EXERCISE REQUIREMENTS: Look through the records and copy each line that has "backward" in it.

▶

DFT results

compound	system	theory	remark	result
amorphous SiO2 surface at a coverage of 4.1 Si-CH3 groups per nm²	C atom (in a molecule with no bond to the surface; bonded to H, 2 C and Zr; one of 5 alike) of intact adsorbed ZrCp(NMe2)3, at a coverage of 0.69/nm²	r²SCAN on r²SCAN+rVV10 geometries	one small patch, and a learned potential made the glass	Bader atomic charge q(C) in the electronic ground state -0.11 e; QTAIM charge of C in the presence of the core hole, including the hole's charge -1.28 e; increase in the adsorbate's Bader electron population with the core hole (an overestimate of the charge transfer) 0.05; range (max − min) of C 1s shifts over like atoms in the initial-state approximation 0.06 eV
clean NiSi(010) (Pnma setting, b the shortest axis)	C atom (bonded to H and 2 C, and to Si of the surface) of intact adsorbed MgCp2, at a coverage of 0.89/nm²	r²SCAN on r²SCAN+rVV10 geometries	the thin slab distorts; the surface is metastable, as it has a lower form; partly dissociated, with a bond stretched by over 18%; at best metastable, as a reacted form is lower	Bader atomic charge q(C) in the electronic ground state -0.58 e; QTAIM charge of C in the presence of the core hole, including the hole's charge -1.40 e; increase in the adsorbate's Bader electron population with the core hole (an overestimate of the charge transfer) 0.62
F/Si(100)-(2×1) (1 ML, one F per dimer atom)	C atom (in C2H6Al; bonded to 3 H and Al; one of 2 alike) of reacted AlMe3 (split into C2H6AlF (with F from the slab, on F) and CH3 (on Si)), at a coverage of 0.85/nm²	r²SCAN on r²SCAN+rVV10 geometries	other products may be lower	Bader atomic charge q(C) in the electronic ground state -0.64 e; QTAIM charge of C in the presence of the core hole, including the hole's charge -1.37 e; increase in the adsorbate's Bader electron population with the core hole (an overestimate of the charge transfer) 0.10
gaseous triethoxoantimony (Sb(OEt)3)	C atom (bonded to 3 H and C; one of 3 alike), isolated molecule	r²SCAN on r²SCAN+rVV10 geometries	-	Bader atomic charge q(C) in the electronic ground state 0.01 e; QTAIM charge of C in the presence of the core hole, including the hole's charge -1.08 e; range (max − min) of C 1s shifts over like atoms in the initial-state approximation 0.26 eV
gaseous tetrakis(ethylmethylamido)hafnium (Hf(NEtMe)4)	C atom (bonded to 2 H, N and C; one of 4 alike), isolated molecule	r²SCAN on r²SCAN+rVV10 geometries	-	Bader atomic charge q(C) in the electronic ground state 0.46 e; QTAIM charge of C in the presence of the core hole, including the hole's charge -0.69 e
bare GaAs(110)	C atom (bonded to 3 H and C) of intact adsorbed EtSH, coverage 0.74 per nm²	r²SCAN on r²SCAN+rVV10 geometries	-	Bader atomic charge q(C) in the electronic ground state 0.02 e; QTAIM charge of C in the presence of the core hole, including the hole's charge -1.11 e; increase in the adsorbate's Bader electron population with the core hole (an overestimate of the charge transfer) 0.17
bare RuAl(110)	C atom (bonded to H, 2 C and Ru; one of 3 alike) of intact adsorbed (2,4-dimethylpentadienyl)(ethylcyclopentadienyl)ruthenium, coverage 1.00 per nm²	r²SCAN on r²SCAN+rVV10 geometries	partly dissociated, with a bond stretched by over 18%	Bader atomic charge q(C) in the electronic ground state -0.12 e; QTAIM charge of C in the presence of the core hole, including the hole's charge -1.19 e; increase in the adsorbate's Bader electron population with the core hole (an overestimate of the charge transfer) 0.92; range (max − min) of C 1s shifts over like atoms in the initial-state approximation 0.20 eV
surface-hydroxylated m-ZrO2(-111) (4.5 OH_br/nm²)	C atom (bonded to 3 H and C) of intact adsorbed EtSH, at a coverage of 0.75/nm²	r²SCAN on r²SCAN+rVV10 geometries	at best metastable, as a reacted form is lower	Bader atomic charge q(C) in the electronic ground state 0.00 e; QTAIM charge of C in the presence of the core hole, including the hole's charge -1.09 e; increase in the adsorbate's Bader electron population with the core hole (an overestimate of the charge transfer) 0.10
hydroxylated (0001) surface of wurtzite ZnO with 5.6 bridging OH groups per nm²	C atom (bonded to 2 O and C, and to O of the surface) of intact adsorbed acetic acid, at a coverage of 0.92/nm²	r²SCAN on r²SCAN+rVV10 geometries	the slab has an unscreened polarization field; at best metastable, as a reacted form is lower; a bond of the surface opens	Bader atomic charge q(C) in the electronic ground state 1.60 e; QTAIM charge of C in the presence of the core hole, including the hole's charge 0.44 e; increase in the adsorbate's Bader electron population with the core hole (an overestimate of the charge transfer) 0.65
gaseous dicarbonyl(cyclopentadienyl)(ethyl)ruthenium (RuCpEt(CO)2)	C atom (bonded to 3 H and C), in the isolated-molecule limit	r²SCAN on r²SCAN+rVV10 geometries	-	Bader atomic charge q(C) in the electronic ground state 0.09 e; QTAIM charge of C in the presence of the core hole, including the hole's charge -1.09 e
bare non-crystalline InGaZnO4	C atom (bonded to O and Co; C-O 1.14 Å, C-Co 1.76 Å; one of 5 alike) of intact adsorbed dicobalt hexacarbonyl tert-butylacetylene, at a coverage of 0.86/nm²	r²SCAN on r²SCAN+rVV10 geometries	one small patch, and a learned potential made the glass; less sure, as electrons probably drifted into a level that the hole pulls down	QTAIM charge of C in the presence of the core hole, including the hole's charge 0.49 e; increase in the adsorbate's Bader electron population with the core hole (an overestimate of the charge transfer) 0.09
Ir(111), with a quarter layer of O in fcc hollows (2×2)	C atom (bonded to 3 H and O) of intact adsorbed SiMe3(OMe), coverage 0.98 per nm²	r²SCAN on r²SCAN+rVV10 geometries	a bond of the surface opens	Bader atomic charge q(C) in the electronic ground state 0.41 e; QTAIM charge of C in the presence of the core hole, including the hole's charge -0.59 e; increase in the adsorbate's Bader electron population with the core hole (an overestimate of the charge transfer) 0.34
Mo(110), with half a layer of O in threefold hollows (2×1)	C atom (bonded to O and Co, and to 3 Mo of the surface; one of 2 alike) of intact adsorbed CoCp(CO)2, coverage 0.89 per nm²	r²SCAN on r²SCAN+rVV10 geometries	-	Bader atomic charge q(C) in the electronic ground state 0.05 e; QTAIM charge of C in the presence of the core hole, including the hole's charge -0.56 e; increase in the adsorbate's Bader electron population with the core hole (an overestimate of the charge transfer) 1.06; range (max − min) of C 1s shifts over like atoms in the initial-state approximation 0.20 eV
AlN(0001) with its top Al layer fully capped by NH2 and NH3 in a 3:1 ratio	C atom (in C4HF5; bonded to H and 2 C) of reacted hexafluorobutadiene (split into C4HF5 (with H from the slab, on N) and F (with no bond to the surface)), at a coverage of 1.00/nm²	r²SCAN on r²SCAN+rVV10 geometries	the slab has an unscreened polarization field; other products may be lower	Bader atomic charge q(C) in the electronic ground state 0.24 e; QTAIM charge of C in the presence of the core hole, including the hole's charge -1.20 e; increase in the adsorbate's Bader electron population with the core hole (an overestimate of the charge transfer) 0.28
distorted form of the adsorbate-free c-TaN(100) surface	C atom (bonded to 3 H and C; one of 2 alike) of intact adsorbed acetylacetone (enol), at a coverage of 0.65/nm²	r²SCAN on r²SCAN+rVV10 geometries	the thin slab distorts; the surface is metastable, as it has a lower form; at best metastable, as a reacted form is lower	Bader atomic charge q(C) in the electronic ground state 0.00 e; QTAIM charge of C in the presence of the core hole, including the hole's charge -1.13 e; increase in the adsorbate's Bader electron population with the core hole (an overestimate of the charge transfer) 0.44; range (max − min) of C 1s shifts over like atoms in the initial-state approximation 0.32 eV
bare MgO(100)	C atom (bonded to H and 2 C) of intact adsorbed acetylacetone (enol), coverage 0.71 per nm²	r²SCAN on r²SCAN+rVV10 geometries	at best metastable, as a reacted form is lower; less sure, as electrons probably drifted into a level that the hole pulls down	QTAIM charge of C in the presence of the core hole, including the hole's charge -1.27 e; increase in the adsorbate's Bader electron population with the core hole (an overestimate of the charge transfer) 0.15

◀
▶

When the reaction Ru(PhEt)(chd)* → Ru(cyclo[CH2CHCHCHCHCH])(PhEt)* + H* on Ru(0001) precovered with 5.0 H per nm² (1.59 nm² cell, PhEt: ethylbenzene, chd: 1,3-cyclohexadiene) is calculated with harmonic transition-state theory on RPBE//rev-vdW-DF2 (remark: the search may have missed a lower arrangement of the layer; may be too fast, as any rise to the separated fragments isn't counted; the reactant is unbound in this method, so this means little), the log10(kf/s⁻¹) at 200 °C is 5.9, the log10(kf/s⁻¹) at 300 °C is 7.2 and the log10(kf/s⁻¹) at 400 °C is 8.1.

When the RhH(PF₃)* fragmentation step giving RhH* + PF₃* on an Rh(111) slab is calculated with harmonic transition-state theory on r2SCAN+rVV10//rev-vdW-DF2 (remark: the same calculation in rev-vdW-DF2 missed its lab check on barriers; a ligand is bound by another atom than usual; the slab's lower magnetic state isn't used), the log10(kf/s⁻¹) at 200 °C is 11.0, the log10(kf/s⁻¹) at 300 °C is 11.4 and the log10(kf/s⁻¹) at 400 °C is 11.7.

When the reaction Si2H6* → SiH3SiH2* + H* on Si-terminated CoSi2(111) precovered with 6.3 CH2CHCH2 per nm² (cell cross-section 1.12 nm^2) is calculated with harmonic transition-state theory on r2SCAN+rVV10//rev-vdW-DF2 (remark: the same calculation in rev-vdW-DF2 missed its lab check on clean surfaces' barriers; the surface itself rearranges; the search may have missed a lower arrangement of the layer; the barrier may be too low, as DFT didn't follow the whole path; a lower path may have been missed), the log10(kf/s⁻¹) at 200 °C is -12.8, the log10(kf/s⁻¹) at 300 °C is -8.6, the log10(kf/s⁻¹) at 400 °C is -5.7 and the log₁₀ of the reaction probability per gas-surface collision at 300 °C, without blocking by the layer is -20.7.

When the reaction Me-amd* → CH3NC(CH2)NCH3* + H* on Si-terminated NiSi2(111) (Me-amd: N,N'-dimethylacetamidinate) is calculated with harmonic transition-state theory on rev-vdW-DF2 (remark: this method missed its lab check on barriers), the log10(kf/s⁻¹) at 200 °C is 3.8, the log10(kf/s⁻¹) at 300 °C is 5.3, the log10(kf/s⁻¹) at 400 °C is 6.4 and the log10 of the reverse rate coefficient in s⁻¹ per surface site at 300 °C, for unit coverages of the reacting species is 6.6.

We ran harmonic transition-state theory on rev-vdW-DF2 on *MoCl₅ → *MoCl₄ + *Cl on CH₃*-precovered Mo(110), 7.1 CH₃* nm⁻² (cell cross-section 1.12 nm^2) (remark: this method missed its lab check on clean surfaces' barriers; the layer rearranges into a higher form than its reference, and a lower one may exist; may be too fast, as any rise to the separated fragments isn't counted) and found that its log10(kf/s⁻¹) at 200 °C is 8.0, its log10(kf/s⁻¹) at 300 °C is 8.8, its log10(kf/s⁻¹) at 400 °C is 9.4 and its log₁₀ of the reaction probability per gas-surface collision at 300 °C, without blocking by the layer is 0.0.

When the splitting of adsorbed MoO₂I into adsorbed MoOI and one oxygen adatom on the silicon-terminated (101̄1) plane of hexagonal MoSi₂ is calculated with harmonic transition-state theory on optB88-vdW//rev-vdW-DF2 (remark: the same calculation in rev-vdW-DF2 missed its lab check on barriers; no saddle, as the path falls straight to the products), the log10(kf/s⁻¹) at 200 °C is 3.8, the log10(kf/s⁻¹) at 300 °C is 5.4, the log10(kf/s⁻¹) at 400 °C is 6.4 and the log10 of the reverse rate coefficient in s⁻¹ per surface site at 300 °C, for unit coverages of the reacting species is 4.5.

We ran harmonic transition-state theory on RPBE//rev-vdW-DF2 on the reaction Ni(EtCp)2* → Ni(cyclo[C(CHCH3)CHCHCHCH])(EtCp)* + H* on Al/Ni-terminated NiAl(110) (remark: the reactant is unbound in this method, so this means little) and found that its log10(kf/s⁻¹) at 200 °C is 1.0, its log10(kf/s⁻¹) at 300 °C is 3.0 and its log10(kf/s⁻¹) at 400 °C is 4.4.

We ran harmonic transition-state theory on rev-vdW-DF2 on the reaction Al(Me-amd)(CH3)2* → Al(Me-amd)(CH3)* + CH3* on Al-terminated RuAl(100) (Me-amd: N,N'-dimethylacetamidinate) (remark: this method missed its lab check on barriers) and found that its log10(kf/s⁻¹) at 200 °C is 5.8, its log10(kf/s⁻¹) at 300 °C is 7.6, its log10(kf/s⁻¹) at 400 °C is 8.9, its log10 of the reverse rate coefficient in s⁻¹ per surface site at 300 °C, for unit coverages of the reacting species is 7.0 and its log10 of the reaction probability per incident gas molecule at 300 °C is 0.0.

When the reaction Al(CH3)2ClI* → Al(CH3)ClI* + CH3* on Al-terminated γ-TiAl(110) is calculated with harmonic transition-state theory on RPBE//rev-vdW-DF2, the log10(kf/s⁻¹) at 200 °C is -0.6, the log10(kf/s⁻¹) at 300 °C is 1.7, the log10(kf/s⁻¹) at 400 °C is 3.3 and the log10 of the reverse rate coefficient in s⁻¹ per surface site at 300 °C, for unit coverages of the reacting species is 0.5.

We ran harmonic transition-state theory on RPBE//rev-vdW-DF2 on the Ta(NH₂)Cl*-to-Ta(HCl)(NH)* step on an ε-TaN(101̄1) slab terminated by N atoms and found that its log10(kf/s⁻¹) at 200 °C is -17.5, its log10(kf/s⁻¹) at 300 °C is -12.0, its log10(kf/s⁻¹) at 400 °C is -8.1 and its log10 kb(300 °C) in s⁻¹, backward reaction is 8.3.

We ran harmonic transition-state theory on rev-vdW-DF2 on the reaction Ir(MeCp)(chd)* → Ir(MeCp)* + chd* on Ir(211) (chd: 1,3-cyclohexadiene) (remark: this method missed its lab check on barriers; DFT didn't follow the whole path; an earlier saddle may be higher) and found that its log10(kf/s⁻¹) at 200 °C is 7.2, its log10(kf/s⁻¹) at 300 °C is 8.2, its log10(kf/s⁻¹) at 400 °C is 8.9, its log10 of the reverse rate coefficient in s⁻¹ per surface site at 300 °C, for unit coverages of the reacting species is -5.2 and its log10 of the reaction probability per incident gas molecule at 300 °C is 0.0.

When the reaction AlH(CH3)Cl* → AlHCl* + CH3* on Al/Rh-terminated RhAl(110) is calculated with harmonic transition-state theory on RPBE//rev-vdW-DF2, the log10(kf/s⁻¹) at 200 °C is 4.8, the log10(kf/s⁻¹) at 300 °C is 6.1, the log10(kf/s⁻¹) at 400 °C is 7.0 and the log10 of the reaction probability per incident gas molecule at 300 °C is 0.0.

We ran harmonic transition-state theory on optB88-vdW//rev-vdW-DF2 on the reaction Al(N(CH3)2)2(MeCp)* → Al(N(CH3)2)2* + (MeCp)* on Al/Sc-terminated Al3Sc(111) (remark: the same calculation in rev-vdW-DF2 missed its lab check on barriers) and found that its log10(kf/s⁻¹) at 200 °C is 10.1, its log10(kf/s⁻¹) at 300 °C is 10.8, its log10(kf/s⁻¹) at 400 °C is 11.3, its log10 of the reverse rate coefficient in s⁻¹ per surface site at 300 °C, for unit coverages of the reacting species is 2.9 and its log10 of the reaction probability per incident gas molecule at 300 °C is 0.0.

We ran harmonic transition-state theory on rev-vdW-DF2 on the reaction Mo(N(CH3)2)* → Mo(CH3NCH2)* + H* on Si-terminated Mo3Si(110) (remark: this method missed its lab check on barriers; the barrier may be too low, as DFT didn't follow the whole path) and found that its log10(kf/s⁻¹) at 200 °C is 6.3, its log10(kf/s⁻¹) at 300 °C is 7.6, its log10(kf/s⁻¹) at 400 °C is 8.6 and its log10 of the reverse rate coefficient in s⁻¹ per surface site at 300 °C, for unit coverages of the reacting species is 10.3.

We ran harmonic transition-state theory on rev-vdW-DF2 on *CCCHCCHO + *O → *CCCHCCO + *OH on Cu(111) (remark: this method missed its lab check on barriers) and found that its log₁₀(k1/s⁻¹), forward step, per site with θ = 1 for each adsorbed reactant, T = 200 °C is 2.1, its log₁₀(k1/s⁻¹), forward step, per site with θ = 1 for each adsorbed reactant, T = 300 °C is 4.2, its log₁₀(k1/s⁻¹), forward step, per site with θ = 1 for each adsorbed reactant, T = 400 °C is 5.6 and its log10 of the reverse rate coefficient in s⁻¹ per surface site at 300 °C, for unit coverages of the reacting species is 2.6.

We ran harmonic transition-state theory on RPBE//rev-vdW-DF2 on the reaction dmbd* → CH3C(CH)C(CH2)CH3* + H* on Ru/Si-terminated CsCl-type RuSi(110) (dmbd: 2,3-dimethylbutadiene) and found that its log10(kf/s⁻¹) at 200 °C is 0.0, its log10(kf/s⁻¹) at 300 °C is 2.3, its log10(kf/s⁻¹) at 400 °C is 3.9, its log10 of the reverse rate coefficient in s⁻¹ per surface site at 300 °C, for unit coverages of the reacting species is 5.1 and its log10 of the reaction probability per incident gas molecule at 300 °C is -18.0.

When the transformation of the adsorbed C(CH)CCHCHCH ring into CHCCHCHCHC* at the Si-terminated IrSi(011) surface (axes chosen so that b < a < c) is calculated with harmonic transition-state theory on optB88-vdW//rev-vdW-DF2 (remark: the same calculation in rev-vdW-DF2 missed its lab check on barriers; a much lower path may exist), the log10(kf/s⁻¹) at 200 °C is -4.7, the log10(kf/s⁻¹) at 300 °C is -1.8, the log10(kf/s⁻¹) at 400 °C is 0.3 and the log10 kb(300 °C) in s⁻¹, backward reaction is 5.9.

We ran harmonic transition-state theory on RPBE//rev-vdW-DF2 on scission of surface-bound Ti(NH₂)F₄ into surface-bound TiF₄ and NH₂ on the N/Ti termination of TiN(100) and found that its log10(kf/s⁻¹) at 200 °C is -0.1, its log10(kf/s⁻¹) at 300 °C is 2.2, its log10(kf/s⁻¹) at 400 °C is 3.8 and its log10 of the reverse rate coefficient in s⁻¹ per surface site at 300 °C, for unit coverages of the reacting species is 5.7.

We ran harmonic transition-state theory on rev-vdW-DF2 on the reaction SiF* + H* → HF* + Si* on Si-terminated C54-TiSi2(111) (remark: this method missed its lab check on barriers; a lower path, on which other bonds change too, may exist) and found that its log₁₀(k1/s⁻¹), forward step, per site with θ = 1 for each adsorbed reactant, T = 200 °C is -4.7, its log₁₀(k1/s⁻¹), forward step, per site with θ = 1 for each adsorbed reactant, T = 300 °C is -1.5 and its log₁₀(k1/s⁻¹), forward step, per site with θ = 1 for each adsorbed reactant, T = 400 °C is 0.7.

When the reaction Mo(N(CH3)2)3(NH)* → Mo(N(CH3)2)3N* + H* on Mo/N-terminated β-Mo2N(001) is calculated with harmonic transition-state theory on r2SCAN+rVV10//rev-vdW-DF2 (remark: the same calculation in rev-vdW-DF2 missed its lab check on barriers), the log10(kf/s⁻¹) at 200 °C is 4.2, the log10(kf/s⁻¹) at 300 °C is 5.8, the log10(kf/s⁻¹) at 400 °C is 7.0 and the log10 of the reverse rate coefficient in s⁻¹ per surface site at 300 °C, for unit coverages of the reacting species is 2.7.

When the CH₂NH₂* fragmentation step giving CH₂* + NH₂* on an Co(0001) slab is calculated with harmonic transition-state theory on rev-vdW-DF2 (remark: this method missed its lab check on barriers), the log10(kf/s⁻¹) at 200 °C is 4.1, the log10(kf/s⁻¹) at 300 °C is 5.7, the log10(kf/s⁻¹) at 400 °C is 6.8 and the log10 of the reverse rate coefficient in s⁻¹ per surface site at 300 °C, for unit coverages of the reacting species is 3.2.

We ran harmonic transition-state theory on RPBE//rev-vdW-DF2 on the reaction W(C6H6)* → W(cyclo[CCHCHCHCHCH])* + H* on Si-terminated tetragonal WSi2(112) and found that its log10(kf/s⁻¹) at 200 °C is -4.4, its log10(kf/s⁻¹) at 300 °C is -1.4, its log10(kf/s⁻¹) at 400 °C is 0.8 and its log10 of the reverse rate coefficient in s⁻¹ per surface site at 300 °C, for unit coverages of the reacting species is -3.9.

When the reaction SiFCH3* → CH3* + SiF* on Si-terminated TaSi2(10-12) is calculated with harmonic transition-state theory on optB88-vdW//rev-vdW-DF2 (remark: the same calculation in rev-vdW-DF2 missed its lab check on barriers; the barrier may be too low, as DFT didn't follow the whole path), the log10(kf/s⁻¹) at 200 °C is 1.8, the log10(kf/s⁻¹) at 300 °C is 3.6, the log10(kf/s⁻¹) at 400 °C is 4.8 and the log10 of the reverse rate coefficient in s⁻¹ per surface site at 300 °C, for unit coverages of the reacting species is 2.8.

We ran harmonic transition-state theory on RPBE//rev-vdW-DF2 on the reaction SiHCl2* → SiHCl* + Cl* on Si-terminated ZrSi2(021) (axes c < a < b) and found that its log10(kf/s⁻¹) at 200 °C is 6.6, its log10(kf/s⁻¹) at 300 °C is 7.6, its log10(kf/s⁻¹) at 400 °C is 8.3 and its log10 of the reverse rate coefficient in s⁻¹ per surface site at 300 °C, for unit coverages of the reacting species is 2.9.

◀

WRITTEN REPLY:
We ran harmonic transition-state theory on RPBE//rev-vdW-DF2 on the Ta(NH₂)Cl*-to-Ta(HCl)(NH)* step on an ε-TaN(101̄1) slab terminated by N atoms and found that its log10(kf/s⁻¹) at 200 °C is -17.5, its log10(kf/s⁻¹) at 300 °C is -12.0, its log10(kf/s⁻¹) at 400 °C is -8.1 and its log10 kb(300 °C) in s⁻¹, backward reaction is 8.3.
When the transformation of the adsorbed C(CH)CCHCHCH ring into CHCCHCHCHC* at the Si-terminated IrSi(011) surface (axes chosen so that b < a < c) is calculated with harmonic transition-state theory on optB88-vdW//rev-vdW-DF2 (remark: the same calculation in rev-vdW-DF2 missed its lab check on barriers; a much lower path may exist), the log10(kf/s⁻¹) at 200 °C is -4.7, the log10(kf/s⁻¹) at 300 °C is -1.8, the log10(kf/s⁻¹) at 400 °C is 0.3 and the log10 kb(300 °C) in s⁻¹, backward reaction is 5.9.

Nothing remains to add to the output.